Work order: Using the data that follows, state the number of lines holding the word "next", and give no other output.

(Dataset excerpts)
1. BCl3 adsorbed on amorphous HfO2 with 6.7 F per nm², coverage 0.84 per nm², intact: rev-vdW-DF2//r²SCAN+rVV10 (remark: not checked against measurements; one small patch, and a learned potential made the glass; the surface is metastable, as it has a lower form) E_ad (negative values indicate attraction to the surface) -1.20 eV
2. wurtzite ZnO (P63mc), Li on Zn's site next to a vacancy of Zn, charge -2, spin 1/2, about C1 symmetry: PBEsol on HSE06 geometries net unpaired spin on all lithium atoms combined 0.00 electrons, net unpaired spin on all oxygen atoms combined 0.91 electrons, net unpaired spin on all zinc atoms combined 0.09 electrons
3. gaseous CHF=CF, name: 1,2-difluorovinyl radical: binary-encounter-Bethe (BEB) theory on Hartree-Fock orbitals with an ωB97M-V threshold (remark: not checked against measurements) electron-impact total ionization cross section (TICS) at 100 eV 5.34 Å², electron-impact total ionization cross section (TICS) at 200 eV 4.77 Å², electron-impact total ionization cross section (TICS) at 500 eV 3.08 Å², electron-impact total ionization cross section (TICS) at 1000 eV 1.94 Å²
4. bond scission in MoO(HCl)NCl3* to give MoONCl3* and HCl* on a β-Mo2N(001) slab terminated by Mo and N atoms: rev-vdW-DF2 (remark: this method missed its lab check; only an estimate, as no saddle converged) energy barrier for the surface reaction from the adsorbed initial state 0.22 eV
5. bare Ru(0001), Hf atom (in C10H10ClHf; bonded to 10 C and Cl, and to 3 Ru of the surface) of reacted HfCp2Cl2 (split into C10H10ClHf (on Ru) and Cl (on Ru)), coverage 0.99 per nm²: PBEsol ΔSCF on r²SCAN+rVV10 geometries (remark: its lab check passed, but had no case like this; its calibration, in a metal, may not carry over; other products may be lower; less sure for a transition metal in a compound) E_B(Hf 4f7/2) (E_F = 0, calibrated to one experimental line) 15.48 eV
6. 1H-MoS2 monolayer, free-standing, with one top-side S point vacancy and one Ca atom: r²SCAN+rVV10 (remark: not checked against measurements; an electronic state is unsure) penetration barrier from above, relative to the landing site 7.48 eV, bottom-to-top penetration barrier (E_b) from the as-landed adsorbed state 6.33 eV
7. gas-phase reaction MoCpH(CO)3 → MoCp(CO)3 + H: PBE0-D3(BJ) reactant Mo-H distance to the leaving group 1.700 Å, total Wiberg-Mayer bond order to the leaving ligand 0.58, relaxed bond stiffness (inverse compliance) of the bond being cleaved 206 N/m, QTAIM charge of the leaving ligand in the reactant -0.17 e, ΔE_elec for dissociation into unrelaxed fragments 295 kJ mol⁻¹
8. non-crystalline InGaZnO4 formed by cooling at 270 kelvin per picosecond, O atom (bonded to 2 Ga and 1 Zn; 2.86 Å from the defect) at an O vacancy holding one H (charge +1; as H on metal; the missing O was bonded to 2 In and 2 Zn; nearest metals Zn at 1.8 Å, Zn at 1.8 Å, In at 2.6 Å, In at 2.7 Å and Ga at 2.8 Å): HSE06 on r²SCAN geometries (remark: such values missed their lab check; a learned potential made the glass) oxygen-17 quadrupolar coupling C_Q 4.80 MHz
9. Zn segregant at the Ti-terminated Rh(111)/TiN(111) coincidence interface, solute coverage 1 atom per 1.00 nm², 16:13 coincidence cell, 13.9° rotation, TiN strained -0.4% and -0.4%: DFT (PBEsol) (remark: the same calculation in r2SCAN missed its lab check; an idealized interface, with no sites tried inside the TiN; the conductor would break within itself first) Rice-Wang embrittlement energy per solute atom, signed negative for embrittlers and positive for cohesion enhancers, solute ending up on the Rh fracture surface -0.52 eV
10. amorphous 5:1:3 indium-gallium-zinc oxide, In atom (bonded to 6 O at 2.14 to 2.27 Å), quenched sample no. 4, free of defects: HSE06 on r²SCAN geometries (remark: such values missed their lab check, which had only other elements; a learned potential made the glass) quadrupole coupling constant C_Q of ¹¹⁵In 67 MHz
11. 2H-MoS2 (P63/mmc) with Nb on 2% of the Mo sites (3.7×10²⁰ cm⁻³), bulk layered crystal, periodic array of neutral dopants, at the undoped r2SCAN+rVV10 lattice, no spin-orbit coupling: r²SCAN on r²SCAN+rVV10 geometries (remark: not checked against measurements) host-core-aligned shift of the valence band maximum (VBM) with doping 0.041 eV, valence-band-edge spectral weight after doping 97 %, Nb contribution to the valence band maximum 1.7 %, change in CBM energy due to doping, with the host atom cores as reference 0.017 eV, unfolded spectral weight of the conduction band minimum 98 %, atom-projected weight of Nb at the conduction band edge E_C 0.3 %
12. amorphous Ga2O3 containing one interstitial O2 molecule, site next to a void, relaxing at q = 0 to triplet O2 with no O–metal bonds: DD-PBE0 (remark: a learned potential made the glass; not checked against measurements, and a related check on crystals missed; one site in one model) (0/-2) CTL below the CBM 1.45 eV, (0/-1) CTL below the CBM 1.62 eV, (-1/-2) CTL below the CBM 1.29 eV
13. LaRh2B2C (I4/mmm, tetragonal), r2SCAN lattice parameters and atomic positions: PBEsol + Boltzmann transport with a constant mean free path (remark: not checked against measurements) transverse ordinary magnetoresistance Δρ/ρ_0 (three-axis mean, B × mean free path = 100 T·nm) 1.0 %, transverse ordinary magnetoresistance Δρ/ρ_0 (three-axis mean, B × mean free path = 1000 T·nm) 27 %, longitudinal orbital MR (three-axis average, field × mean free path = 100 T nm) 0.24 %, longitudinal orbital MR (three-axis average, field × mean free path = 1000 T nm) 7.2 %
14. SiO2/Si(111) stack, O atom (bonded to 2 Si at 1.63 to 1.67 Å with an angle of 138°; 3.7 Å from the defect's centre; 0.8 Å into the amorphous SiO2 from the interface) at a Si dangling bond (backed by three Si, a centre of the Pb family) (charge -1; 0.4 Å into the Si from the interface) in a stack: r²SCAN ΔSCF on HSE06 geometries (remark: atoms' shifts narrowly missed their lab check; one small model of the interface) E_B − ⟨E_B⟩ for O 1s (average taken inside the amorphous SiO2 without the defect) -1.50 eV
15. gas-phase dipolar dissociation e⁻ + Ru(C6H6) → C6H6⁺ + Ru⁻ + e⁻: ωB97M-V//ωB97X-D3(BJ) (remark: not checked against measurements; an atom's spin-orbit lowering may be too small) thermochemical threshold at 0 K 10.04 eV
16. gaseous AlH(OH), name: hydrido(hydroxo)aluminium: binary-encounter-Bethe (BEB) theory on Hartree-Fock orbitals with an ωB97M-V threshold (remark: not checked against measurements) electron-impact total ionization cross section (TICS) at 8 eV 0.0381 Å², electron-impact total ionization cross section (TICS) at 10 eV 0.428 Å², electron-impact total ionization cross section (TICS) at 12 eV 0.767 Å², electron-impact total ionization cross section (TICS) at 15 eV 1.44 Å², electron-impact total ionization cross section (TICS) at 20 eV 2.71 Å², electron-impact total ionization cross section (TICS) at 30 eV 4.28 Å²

Answer: 2